◆ WHAT TO WORK ON ◆
Please check every line of the listing for "periodic" and copy each line where it is found.

◆ EXTRACTED MATERIAL ◆
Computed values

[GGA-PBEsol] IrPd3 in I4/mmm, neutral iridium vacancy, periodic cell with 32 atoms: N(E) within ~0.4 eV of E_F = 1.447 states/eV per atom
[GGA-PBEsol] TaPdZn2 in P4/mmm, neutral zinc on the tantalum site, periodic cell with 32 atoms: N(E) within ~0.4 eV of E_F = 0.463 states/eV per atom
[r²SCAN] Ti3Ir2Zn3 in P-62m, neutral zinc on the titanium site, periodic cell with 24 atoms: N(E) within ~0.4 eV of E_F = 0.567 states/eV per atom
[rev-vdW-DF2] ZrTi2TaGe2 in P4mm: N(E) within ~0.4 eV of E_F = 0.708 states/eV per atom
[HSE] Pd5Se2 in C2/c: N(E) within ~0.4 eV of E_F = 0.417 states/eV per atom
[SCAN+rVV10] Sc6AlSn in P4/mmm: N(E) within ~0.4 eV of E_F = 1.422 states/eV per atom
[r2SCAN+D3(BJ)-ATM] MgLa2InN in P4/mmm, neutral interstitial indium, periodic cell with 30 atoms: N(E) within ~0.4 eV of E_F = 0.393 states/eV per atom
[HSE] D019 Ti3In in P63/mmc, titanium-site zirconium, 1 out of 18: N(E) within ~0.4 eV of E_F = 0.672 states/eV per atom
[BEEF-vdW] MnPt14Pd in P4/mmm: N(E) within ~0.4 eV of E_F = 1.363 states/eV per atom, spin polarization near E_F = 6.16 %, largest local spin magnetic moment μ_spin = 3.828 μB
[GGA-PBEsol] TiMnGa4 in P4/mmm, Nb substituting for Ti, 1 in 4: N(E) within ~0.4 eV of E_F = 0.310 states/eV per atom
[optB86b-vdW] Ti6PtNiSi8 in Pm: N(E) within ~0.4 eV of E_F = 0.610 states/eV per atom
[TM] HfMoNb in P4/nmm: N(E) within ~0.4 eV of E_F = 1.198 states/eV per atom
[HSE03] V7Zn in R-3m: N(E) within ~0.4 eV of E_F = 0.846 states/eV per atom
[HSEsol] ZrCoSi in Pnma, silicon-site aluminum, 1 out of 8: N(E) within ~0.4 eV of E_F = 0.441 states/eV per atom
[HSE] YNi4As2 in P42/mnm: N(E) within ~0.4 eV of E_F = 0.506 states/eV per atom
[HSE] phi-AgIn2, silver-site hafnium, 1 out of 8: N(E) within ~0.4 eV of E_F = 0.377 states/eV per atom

◆ ANSWER BELOW ◆
[GGA-PBEsol] IrPd3 in I4/mmm, neutral iridium vacancy, periodic cell with 32 atoms: N(E) within ~0.4 eV of E_F = 1.447 states/eV per atom
[GGA-PBEsol] TaPdZn2 in P4/mmm, neutral zinc on the tantalum site, periodic cell with 32 atoms: N(E) within ~0.4 eV of E_F = 0.463 states/eV per atom
[r²SCAN] Ti3Ir2Zn3 in P-62m, neutral zinc on the titanium site, periodic cell with 24 atoms: N(E) within ~0.4 eV of E_F = 0.567 states/eV per atom
[r2SCAN+D3(BJ)-ATM] MgLa2InN in P4/mmm, neutral interstitial indium, periodic cell with 30 atoms: N(E) within ~0.4 eV of E_F = 0.393 states/eV per atom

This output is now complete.